» **Task brief**:
Reproduce the data below word for word.

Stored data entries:
◇ ◇ ◇ ◇ ◇ ◇ ◇

Computed values

uptake of one C4H4O4 molecule by [TaO(OH)3(H2O)2](aq) to produce [Ta(C4H2O4)(OH)3(H2O)](aq) with loss of 2 H2O, ligand, in any protonation state: maleate by r2SCAN-D4/SMD//B3LYP-D4 with no outer waters (remark: not checked against measurements, and ωB97M-V/SMD's mean absolute error on binding constants is 8.1 log units) => log Keq at 25 °C 6.8
amorphous InGaZnO4, In atom (bonded to 5 O; to 6 O without the defect; 3.72 Å from the defect) at an O vacancy (charge +2; the missing O was bonded to 3 In and 1 Zn; nearest metals Zn at 1.7 Å, In at 2.2 Å, In at 2.3 Å, Ga at 3.1 Å and Ga at 3.3 Å) by LAK on r2SCAN geometries (remark: such values missed their lab check, which had only other elements; a learned potential made the glass; includes a lasting rearrangement of the glass) => C_Q (e²qQ/h) of ¹¹⁵In -310 MHz
rearranged form of fluorinated monoclinic ZrO2(-111), with F, after adsorbing 0.8 HF per nm², reaction HF(g) → HF(surface, split or whole), 1.33 nm² cell by rev-vdW-DF2//r2SCAN+rVV10 (remark: not checked against measurements; a rebuilt layer, which a real surface needn't reach) => mean energy of reaction for building up this coverage from zero -0.89 eV
Cu at the Ru(0001)/TiN(111) coincidence interface with Ti-terminated TiN, Ru replaced by a solute atom 1.2 Å from the interface, coverage one solute per 1.01 nm², 16 and 13 surface cells matched, relative rotation 13.9°, TiN strained 0.3% and 0.3% by r2SCAN (remark: not checked against measurements; an idealized interface, with no sites tried inside the TiN) => energy change on moving the solute from a substitutional site in bulk Ru to the segregation site -0.62 eV
gaseous FeBr(CO)2⁺, quintet, cation of: bromodicarbonyliron by ωB97X-D3(BJ) => ZPE 0.427 eV, lowest normal-mode frequency (harmonic) 40 1/cm, ω_max (harmonic) 2350 1/cm
pristine CoSi2(111) terminated by a complete Si–Co–Si triple layer, Sn atom (in C6H18N3Sn; bonded to 3 N, and to Co and 2 Si of the surface) of reacted Sn(NMe2)4 (split into C6H18N3Sn (on Co and Si) and C2H6N (on Si)), surface coverage 0.91 nm⁻² by r2SCAN on r2SCAN+rVV10 geometries (remark: other products may be lower) => initial-state Bader charge of Sn (no core hole) 1.37 e, final-state Bader charge of Sn, including the core-hole charge 1.34 e, adsorbate Bader electron gain in the core-hole state (overstates charge transfer) 0.93
the reaction AlH2(N(CH3)3)* → AlH(N(CH3)3)* + H* on Ni(111) by r2SCAN+rVV10//rev-vdW-DF2 (remark: the same calculation in rev-vdW-DF2 missed its lab check) => intrinsic activation energy of the surface step, from the adsorbed reactant 0.06 eV
gaseous SiF2(NEtMe), name: (ethylmethylamido)difluorosilicon by B2GP-PLYP-D3(BJ)//ωB97X-D3(BJ) (remark: not checked against measurements) => vertical ionization energy 8.09 eV, adiabatic ionization energy 6.96 eV, electron affinity at the fixed neutral geometry 0.80 eV, adiabatic electron affinity (AEA) 1.67 eV, vertical detachment energy of the anion 2.58 eV
1T-ZrS2 monolayer, free-standing, with one top-side S point vacancy and one Ta atom, adsorbed from above, 47-atom sheet supercell by r2SCAN+rVV10 => top filled electronic level, measured from the vacuum level on the side where the atom sits -5.41 eV, LUMO level, with the atom-side vacuum level as zero -4.84 eV
an isolated pair of neutral V and Mn atoms, lowest electronic state found, head-on collision, by centre-of-mass energy by scalar-relativistic LDA (remark: not checked against measurements) => distance of closest approach r0 at E = 1 eV 1.284 Å, distance of closest approach r0 at E = 3 eV 1.252 Å, distance of closest approach r0 at E = 10 eV 1.173 Å, distance of closest approach r0 at E = 30 eV 1.049 Å, distance of closest approach r0 at E = 100 eV 0.862 Å, distance of closest approach r0 at E = 300 eV 0.683 Å
Al2O3 with an amorphous structure, one H2O molecule, at the top of the barrier in one periodic cell's bottleneck, closest contact 1.87 Å between H of the gas and O of the glass, opening centred 1.7 Å from the nearest atom of the undisturbed structure by r2SCAN+rVV10 (remark: a learned potential made the glass; for the intact gas, which may also react with the glass; the gas reacts beyond the saddle; a lower path may be missing) => highest harmonic vibrational wavenumber of the guest in the rigid glass 3640 1/cm, 2nd highest guest harmonic frequency in the frozen-host approximation 3200 1/cm, 3rd highest harmonic frequency of the guest (host atoms fixed) 1380 1/cm, 4th highest harmonic vibrational wavenumber of the guest in the rigid glass 1370 1/cm, 5th highest harmonic vibrational wavenumber of the guest in the rigid glass 990 1/cm, 6th highest harmonic vibrational wavenumber of the guest in the rigid glass 500 1/cm
reaction Ir(acac)(CO)2(g) + 10 H2O(g) → Ir(s) + 7 CO2(g) + 27/2 H2(g), acac: acetylacetonate by CCSD(T) with measured sublimation enthalpies => reaction enthalpy at 298 K 3.94 eV
cubic AlSb (No. 216), As-for-Al substitution, charge q = 0, n_def = 1×10²⁰ cm⁻³ by HSE06 (partly with r2SCAN force constants) + T-matrix and Boltzmann transport (remark: the same calculation in r2SCAN missed its lab check; from a small supercell, whose images affect the defect strongly) => kL (T = 200 K) 25.9 W m-1 K-1, kL (T = 400 K) 16.9 W m-1 K-1, kL (T = 600 K) 12.6 W m-1 K-1
H-covered Si(110) surface, apart from the reacting sites, reaction I* + H* → HI(g) (recombinative desorption) at two bonded surface atoms (Ge-I and Ge-H), surface cell area 1.25 nm² by RPBE//r2SCAN+rVV10 (remark: not checked against measurements) => E_rxn to fully separated products 1.59 eV, energy change of reaction up to the adsorbed products 1.71 eV, energy of desorption of the gaseous product -0.12 eV
gaseous Ir(CO)(N2), name: carbonyl(dinitrogen)iridium by B2GP-PLYP-D3(BJ)//ωB97X-D3(BJ) (remark: not checked against measurements; includes a large, rough spin-orbit shift) => electron affinity at the fixed neutral geometry 1.45 eV, adiabatic electron affinity (AEA) 1.89 eV, vertical detachment energy of the anion 2.29 eV
elementary step Mo(NH)Cl* → Mo(NH)* + Cl* on β-Mo2N(001) (Mo/N termination) by optB88-vdW//rev-vdW-DF2 (remark: the same calculation in rev-vdW-DF2 missed its lab check) => intrinsic activation energy of the surface step, from the adsorbed reactant 0.98 eV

◇ ◇ ◇ ◇ ◇ ◇ ◇

» **Finished task**:
Computed values

uptake of one C4H4O4 molecule by [TaO(OH)3(H2O)2](aq) to produce [Ta(C4H2O4)(OH)3(H2O)](aq) with loss of 2 H2O, ligand, in any protonation state: maleate by r2SCAN-D4/SMD//B3LYP-D4 with no outer waters (remark: not checked against measurements, and ωB97M-V/SMD's mean absolute error on binding constants is 8.1 log units) => log Keq at 25 °C 6.8
amorphous InGaZnO4, In atom (bonded to 5 O; to 6 O without the defect; 3.72 Å from the defect) at an O vacancy (charge +2; the missing O was bonded to 3 In and 1 Zn; nearest metals Zn at 1.7 Å, In at 2.2 Å, In at 2.3 Å, Ga at 3.1 Å and Ga at 3.3 Å) by LAK on r2SCAN geometries (remark: such values missed their lab check, which had only other elements; a learned potential made the glass; includes a lasting rearrangement of the glass) => C_Q (e²qQ/h) of ¹¹⁵In -310 MHz
rearranged form of fluorinated monoclinic ZrO2(-111), with F, after adsorbing 0.8 HF per nm², reaction HF(g) → HF(surface, split or whole), 1.33 nm² cell by rev-vdW-DF2//r2SCAN+rVV10 (remark: not checked against measurements; a rebuilt layer, which a real surface needn't reach) => mean energy of reaction for building up this coverage from zero -0.89 eV
Cu at the Ru(0001)/TiN(111) coincidence interface with Ti-terminated TiN, Ru replaced by a solute atom 1.2 Å from the interface, coverage one solute per 1.01 nm², 16 and 13 surface cells matched, relative rotation 13.9°, TiN strained 0.3% and 0.3% by r2SCAN (remark: not checked against measurements; an idealized interface, with no sites tried inside the TiN) => energy change on moving the solute from a substitutional site in bulk Ru to the segregation site -0.62 eV
gaseous FeBr(CO)2⁺, quintet, cation of: bromodicarbonyliron by ωB97X-D3(BJ) => ZPE 0.427 eV, lowest normal-mode frequency (harmonic) 40 1/cm, ω_max (harmonic) 2350 1/cm
pristine CoSi2(111) terminated by a complete Si–Co–Si triple layer, Sn atom (in C6H18N3Sn; bonded to 3 N, and to Co and 2 Si of the surface) of reacted Sn(NMe2)4 (split into C6H18N3Sn (on Co and Si) and C2H6N (on Si)), surface coverage 0.91 nm⁻² by r2SCAN on r2SCAN+rVV10 geometries (remark: other products may be lower) => initial-state Bader charge of Sn (no core hole) 1.37 e, final-state Bader charge of Sn, including the core-hole charge 1.34 e, adsorbate Bader electron gain in the core-hole state (overstates charge transfer) 0.93
the reaction AlH2(N(CH3)3)* → AlH(N(CH3)3)* + H* on Ni(111) by r2SCAN+rVV10//rev-vdW-DF2 (remark: the same calculation in rev-vdW-DF2 missed its lab check) => intrinsic activation energy of the surface step, from the adsorbed reactant 0.06 eV
gaseous SiF2(NEtMe), name: (ethylmethylamido)difluorosilicon by B2GP-PLYP-D3(BJ)//ωB97X-D3(BJ) (remark: not checked against measurements) => vertical ionization energy 8.09 eV, adiabatic ionization energy 6.96 eV, electron affinity at the fixed neutral geometry 0.80 eV, adiabatic electron affinity (AEA) 1.67 eV, vertical detachment energy of the anion 2.58 eV
1T-ZrS2 monolayer, free-standing, with one top-side S point vacancy and one Ta atom, adsorbed from above, 47-atom sheet supercell by r2SCAN+rVV10 => top filled electronic level, measured from the vacuum level on the side where the atom sits -5.41 eV, LUMO level, with the atom-side vacuum level as zero -4.84 eV
an isolated pair of neutral V and Mn atoms, lowest electronic state found, head-on collision, by centre-of-mass energy by scalar-relativistic LDA (remark: not checked against measurements) => distance of closest approach r0 at E = 1 eV 1.284 Å, distance of closest approach r0 at E = 3 eV 1.252 Å, distance of closest approach r0 at E = 10 eV 1.173 Å, distance of closest approach r0 at E = 30 eV 1.049 Å, distance of closest approach r0 at E = 100 eV 0.862 Å, distance of closest approach r0 at E = 300 eV 0.683 Å
Al2O3 with an amorphous structure, one H2O molecule, at the top of the barrier in one periodic cell's bottleneck, closest contact 1.87 Å between H of the gas and O of the glass, opening centred 1.7 Å from the nearest atom of the undisturbed structure by r2SCAN+rVV10 (remark: a learned potential made the glass; for the intact gas, which may also react with the glass; the gas reacts beyond the saddle; a lower path may be missing) => highest harmonic vibrational wavenumber of the guest in the rigid glass 3640 1/cm, 2nd highest guest harmonic frequency in the frozen-host approximation 3200 1/cm, 3rd highest harmonic frequency of the guest (host atoms fixed) 1380 1/cm, 4th highest harmonic vibrational wavenumber of the guest in the rigid glass 1370 1/cm, 5th highest harmonic vibrational wavenumber of the guest in the rigid glass 990 1/cm, 6th highest harmonic vibrational wavenumber of the guest in the rigid glass 500 1/cm
reaction Ir(acac)(CO)2(g) + 10 H2O(g) → Ir(s) + 7 CO2(g) + 27/2 H2(g), acac: acetylacetonate by CCSD(T) with measured sublimation enthalpies => reaction enthalpy at 298 K 3.94 eV
cubic AlSb (No. 216), As-for-Al substitution, charge q = 0, n_def = 1×10²⁰ cm⁻³ by HSE06 (partly with r2SCAN force constants) + T-matrix and Boltzmann transport (remark: the same calculation in r2SCAN missed its lab check; from a small supercell, whose images affect the defect strongly) => kL (T = 200 K) 25.9 W m-1 K-1, kL (T = 400 K) 16.9 W m-1 K-1, kL (T = 600 K) 12.6 W m-1 K-1
H-covered Si(110) surface, apart from the reacting sites, reaction I* + H* → HI(g) (recombinative desorption) at two bonded surface atoms (Ge-I and Ge-H), surface cell area 1.25 nm² by RPBE//r2SCAN+rVV10 (remark: not checked against measurements) => E_rxn to fully separated products 1.59 eV, energy change of reaction up to the adsorbed products 1.71 eV, energy of desorption of the gaseous product -0.12 eV
gaseous Ir(CO)(N2), name: carbonyl(dinitrogen)iridium by B2GP-PLYP-D3(BJ)//ωB97X-D3(BJ) (remark: not checked against measurements; includes a large, rough spin-orbit shift) => electron affinity at the fixed neutral geometry 1.45 eV, adiabatic electron affinity (AEA) 1.89 eV, vertical detachment energy of the anion 2.29 eV
elementary step Mo(NH)Cl* → Mo(NH)* + Cl* on β-Mo2N(001) (Mo/N termination) by optB88-vdW//rev-vdW-DF2 (remark: the same calculation in rev-vdW-DF2 missed its lab check) => intrinsic activation energy of the surface step, from the adsorbed reactant 0.98 eV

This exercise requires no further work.